* **DESCRIPTION OF THE TASK**
Report how many lines of these entries hold the string "structures"; reply with the number alone.

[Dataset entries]

===============

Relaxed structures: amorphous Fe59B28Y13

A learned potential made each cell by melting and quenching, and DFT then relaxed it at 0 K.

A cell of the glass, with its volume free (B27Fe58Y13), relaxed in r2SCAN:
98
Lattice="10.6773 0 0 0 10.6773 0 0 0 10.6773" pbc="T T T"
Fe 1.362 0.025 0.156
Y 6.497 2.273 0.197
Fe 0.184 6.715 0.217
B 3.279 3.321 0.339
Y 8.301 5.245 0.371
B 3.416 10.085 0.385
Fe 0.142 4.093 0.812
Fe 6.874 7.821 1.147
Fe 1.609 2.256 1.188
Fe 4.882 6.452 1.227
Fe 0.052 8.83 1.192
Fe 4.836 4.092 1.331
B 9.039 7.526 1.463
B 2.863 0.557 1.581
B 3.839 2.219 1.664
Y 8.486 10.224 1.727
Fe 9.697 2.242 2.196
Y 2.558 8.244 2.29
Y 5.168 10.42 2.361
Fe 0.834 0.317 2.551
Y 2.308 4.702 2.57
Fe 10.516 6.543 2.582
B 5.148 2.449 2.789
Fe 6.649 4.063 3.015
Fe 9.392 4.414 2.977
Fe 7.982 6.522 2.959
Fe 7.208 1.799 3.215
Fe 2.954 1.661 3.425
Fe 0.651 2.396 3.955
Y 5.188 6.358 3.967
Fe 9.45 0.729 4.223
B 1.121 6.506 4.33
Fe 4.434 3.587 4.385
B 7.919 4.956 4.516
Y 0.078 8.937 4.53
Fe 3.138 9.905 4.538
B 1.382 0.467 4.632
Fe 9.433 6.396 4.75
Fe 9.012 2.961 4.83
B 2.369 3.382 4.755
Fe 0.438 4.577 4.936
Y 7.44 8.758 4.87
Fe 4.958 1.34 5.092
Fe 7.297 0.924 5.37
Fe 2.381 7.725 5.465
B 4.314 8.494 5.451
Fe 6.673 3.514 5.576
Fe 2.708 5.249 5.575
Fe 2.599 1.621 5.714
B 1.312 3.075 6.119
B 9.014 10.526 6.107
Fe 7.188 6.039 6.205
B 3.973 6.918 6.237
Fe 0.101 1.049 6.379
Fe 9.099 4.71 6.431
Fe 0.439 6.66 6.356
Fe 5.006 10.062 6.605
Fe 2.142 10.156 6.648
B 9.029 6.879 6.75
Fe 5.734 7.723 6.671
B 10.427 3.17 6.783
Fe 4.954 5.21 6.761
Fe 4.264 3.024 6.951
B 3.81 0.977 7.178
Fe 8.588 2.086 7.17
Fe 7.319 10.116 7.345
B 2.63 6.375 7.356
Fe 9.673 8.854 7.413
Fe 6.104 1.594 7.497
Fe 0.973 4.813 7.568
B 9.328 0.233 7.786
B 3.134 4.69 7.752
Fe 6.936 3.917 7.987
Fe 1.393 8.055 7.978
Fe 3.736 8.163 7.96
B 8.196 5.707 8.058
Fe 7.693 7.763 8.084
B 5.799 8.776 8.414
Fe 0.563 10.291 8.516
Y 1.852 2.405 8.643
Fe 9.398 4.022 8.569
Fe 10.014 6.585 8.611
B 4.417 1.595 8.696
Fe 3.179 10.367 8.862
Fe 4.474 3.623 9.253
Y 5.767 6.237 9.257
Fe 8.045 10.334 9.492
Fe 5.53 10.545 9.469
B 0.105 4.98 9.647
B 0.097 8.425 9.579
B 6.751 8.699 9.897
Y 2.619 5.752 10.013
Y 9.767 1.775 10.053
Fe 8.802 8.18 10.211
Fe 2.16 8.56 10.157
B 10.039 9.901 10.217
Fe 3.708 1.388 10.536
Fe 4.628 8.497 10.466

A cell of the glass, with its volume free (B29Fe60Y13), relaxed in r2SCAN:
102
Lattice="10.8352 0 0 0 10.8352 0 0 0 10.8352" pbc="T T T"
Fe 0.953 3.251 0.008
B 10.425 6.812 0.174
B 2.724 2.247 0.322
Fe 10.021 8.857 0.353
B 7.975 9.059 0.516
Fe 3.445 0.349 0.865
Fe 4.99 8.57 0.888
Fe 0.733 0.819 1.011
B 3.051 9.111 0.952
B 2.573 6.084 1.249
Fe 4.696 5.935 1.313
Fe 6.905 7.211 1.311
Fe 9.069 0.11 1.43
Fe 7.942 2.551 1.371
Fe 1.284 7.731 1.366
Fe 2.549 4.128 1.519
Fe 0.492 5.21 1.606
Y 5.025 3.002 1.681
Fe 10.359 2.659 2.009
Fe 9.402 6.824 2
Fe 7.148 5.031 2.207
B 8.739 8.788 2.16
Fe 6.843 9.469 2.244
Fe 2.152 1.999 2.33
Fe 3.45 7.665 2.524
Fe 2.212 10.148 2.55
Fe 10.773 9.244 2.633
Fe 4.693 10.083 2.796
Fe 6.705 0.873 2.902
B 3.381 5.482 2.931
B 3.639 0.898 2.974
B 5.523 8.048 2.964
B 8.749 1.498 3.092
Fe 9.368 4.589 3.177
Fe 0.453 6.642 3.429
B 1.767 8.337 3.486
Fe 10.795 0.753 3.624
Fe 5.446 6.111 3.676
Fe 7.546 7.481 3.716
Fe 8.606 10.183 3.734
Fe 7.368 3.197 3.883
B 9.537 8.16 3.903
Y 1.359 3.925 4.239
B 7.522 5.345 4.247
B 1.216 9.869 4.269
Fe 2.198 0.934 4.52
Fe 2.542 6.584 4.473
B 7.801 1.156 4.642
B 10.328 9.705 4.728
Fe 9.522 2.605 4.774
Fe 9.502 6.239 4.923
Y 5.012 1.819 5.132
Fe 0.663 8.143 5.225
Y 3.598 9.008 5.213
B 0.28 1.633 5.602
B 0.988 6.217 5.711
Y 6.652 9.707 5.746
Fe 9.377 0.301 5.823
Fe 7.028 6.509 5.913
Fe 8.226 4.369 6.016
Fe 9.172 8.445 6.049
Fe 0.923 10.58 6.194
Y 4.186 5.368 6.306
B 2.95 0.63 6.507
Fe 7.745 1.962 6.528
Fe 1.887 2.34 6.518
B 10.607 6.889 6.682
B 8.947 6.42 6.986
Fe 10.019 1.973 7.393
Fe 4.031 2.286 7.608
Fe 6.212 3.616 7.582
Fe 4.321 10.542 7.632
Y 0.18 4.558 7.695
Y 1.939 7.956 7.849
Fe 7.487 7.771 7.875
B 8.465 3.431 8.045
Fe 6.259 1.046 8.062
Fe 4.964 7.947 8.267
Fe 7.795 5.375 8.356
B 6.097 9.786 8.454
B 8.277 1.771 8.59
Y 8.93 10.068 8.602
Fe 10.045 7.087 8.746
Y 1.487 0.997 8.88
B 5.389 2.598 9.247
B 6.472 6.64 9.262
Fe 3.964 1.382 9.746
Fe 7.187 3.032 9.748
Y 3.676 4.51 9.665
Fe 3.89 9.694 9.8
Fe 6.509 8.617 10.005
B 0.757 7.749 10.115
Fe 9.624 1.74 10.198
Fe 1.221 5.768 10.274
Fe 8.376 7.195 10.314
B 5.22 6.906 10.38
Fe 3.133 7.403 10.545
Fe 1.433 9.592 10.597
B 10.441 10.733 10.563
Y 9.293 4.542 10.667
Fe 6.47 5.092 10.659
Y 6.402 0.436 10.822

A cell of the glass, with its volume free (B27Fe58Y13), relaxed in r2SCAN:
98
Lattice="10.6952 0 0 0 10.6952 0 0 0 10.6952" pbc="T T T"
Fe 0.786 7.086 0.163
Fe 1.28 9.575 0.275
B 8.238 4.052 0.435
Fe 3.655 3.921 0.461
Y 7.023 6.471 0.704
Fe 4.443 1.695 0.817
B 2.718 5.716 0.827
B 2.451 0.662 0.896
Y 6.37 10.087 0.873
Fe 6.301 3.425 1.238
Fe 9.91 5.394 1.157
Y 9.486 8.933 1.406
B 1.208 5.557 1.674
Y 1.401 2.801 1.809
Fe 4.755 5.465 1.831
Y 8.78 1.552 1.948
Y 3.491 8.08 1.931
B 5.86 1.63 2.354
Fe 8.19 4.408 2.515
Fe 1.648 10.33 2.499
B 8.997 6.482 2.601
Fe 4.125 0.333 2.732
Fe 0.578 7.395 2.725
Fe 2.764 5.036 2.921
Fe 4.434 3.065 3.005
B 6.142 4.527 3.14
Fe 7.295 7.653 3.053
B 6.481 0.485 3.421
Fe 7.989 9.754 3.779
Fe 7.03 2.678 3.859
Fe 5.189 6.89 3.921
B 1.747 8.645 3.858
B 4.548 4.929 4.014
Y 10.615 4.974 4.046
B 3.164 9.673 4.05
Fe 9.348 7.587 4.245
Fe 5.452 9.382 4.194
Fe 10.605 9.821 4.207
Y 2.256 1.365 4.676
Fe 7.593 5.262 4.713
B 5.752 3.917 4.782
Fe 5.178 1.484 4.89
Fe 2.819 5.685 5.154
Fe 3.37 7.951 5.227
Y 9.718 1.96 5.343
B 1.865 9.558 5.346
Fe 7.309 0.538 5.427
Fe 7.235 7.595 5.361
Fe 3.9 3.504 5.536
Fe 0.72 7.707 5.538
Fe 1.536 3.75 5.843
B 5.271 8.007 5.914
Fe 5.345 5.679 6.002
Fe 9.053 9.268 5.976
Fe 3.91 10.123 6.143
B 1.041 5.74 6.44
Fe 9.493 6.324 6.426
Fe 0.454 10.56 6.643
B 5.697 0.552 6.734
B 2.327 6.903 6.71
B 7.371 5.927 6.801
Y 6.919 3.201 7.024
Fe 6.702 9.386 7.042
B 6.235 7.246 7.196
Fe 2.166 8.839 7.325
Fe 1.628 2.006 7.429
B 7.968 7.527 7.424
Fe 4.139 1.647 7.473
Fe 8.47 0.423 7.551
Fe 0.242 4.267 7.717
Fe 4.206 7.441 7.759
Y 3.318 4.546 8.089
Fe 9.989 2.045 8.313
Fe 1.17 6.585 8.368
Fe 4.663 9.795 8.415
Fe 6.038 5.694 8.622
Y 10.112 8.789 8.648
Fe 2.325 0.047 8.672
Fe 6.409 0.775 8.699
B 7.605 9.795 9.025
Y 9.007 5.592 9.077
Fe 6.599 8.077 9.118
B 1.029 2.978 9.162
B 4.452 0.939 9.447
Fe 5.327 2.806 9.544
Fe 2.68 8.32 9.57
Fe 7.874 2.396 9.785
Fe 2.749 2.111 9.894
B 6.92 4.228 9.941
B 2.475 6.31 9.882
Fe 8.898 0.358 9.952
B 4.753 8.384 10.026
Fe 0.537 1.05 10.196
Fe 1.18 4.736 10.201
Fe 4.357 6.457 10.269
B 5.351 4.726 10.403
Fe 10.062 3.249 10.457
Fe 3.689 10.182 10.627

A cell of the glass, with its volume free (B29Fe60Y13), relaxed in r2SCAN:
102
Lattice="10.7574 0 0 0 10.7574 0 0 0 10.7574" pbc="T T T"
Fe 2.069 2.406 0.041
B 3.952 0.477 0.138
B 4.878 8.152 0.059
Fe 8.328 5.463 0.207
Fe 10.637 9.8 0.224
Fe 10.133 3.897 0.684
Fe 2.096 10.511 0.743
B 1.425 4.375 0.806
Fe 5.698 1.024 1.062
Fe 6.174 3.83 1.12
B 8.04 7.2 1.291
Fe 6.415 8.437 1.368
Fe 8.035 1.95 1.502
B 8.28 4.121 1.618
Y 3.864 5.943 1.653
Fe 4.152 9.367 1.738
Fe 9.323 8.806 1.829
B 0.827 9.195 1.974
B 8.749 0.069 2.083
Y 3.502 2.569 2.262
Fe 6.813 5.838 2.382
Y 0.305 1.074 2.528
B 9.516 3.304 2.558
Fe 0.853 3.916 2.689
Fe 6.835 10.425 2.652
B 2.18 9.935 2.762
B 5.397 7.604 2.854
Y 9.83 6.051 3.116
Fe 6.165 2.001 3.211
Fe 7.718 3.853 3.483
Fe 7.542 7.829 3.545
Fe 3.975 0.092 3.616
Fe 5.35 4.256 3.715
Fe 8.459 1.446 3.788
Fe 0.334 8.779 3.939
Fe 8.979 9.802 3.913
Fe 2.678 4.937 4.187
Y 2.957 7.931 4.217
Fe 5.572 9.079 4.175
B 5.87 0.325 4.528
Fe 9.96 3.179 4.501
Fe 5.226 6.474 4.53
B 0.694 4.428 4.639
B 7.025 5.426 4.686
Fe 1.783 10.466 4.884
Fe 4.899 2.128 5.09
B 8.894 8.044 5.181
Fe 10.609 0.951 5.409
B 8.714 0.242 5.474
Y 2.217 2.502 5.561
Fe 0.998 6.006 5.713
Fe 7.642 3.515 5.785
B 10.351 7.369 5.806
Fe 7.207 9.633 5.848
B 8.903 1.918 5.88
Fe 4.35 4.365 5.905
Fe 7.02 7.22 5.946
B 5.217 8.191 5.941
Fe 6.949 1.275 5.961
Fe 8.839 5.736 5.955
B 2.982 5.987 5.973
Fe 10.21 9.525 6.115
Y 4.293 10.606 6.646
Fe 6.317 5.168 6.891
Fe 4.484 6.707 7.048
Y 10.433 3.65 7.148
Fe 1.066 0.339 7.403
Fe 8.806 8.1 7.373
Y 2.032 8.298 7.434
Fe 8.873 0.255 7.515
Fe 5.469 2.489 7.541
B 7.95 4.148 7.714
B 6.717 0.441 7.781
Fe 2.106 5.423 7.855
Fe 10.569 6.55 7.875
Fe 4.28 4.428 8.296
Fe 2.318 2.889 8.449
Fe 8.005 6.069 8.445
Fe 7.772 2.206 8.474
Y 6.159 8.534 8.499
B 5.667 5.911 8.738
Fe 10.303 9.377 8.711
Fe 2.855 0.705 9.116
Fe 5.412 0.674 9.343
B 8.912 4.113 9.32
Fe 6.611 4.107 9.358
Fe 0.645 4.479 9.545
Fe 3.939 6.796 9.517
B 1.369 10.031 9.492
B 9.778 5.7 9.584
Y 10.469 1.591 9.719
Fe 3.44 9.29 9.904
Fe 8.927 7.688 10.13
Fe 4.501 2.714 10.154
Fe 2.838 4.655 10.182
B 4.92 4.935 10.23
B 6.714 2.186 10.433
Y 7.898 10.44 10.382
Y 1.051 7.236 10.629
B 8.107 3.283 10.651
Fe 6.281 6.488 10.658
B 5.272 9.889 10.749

===============

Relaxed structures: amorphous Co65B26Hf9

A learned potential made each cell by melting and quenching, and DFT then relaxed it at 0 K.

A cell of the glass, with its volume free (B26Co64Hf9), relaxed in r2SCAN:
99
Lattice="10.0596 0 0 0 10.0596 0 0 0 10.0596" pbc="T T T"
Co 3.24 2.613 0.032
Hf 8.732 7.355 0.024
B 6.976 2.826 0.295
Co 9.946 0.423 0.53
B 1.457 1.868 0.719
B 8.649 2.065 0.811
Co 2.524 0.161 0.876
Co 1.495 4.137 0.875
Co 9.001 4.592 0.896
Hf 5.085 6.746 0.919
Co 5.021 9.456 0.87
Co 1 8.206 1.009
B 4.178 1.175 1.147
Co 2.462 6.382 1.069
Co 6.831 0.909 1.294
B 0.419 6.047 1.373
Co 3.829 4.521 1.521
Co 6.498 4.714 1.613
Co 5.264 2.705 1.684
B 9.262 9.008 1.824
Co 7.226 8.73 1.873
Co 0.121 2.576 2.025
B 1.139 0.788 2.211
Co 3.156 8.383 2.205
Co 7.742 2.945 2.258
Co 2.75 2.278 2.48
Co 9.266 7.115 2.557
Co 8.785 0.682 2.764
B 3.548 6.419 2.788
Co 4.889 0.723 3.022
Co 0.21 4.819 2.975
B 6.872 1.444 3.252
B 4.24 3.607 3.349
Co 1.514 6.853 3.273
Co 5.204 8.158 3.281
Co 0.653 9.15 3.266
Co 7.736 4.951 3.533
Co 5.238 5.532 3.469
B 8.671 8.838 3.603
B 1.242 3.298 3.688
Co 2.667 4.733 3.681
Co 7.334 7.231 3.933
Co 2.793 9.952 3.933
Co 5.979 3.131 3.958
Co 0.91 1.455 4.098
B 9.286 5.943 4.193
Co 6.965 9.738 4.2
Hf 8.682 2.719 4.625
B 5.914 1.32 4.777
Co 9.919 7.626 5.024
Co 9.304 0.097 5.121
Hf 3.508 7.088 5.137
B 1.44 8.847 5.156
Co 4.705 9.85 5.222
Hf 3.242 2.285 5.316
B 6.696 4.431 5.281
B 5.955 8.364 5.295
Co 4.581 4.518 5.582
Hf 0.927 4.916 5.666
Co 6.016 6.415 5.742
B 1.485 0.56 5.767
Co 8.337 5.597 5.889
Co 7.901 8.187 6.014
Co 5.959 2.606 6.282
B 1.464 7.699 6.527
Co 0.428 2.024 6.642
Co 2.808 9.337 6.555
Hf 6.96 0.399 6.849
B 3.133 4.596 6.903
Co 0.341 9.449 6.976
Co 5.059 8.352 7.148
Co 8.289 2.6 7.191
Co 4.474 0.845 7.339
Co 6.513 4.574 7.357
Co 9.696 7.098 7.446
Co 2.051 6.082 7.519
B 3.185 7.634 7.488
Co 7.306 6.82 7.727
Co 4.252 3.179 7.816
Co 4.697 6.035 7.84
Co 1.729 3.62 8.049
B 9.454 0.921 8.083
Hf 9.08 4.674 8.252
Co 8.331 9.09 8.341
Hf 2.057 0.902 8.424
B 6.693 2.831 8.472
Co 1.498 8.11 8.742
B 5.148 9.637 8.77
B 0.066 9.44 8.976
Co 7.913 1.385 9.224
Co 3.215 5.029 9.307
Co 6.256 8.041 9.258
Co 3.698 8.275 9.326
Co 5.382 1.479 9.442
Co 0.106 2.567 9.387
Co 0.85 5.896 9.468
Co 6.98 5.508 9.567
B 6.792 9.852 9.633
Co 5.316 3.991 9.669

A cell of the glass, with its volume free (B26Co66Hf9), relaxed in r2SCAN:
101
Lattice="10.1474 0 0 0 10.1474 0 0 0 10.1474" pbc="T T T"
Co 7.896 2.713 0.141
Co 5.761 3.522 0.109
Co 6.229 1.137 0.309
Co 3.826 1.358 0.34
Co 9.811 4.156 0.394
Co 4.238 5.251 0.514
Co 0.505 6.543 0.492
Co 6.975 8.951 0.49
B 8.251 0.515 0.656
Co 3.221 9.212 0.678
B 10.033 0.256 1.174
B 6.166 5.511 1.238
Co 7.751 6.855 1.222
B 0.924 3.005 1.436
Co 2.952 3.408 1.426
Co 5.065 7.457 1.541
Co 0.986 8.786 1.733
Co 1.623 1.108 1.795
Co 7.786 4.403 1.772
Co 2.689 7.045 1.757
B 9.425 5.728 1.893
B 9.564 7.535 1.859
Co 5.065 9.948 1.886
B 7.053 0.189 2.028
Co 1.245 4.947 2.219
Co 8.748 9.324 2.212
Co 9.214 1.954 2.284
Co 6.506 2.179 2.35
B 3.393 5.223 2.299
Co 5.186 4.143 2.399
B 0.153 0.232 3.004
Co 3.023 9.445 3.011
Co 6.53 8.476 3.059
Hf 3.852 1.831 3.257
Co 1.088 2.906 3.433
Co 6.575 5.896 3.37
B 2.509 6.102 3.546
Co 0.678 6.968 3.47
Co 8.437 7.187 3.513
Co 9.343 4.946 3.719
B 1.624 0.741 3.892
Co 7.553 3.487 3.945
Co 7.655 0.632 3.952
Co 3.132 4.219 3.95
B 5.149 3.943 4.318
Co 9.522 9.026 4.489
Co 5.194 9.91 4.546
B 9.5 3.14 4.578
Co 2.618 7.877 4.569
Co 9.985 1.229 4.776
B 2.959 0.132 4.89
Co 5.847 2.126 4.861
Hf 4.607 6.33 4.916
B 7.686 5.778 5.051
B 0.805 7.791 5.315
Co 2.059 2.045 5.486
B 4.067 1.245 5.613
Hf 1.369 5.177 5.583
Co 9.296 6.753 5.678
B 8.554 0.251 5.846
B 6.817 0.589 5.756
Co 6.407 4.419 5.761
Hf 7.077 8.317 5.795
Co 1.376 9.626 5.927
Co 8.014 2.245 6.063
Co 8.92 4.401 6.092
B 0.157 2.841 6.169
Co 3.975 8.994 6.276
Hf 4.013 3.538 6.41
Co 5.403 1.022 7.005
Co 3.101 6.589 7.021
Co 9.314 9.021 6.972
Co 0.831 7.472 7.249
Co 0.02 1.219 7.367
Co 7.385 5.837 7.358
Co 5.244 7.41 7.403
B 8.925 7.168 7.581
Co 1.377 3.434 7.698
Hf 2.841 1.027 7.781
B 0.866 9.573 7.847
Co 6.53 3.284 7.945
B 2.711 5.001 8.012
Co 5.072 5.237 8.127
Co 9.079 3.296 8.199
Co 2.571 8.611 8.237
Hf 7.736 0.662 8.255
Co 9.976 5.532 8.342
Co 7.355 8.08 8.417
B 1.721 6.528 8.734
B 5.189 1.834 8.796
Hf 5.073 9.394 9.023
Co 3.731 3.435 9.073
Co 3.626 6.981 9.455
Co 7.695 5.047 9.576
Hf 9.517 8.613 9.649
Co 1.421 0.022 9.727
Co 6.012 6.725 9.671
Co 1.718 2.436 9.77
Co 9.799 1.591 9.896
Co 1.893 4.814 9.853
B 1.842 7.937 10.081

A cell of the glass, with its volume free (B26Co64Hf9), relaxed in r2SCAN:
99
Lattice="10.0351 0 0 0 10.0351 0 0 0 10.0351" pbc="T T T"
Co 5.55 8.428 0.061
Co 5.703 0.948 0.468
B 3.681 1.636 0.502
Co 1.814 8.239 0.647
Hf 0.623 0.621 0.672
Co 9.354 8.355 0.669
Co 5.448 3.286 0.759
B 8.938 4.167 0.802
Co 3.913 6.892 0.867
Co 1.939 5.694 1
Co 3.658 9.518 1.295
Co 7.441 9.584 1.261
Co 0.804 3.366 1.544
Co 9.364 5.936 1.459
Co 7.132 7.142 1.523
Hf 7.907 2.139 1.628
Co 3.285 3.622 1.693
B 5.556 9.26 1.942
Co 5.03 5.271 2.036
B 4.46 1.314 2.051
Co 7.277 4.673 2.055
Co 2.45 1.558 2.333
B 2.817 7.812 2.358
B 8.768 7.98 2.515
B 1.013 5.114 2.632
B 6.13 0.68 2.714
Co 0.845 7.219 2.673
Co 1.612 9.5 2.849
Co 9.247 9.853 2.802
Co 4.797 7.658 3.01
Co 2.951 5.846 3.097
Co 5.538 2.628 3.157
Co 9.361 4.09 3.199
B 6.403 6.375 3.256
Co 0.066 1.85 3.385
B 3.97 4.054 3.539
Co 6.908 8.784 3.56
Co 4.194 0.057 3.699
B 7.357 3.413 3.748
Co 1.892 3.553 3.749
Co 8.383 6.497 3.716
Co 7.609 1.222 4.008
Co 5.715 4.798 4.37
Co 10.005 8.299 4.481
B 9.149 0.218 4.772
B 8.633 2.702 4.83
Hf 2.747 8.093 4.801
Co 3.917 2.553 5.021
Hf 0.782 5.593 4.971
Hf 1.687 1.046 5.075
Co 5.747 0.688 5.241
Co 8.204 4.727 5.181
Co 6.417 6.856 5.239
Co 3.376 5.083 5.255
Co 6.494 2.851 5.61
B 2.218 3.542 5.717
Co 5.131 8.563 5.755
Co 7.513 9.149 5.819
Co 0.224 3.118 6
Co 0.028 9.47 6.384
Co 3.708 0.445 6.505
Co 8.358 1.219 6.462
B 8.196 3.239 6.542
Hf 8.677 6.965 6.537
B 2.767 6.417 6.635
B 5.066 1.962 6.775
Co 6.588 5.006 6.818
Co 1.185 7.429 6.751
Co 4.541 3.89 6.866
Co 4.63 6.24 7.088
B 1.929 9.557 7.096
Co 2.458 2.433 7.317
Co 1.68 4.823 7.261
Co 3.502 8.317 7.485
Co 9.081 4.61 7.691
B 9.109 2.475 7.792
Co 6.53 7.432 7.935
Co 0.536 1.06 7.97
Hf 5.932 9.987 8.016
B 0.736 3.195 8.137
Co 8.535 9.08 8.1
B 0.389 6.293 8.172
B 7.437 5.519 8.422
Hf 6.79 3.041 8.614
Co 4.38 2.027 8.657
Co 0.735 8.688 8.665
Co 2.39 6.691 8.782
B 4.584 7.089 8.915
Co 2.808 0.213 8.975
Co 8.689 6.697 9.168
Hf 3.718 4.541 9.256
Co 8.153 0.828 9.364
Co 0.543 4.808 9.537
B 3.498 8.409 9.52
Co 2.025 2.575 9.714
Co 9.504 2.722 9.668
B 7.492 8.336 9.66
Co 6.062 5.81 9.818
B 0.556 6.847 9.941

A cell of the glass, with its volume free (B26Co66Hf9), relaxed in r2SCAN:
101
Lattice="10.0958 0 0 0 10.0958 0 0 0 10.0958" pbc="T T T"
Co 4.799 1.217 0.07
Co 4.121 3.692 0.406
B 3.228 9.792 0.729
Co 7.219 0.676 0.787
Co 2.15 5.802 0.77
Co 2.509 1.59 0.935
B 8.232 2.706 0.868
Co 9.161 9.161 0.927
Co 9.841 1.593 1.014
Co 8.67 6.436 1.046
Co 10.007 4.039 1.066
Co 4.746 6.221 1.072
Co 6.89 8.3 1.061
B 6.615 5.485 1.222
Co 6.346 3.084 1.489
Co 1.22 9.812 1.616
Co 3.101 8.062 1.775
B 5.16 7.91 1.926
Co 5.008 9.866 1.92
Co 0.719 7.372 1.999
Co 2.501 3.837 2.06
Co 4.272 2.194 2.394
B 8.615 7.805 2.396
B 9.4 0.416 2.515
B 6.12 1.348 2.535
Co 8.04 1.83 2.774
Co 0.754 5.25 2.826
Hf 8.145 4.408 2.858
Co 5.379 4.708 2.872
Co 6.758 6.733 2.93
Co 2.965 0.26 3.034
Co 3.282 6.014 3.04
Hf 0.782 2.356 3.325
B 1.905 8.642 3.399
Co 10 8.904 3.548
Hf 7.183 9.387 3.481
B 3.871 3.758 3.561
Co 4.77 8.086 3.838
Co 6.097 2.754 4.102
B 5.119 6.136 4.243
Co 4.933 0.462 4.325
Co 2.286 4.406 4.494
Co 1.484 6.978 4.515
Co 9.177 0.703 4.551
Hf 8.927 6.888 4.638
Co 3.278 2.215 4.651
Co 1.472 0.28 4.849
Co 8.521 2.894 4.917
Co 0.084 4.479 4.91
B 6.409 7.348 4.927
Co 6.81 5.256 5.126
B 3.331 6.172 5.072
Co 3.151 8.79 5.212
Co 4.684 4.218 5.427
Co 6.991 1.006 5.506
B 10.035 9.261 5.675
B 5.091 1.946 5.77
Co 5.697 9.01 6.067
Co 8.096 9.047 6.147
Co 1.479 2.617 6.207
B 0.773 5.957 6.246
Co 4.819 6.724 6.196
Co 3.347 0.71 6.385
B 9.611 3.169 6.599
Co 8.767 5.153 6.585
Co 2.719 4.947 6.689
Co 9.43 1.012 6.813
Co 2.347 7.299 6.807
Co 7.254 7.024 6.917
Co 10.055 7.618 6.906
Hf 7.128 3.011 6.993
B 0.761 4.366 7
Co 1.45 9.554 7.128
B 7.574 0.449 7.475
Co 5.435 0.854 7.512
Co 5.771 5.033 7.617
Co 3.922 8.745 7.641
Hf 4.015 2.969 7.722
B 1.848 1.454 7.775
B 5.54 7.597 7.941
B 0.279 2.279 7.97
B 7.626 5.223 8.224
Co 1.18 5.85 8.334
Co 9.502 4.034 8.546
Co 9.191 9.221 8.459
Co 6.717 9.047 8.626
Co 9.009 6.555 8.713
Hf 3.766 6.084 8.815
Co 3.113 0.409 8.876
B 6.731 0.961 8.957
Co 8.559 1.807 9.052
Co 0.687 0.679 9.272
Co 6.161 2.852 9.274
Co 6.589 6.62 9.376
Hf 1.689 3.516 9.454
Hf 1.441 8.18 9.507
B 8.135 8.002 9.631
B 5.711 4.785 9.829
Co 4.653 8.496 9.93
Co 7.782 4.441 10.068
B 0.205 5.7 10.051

===============

* **RESPONSE BELOW**
2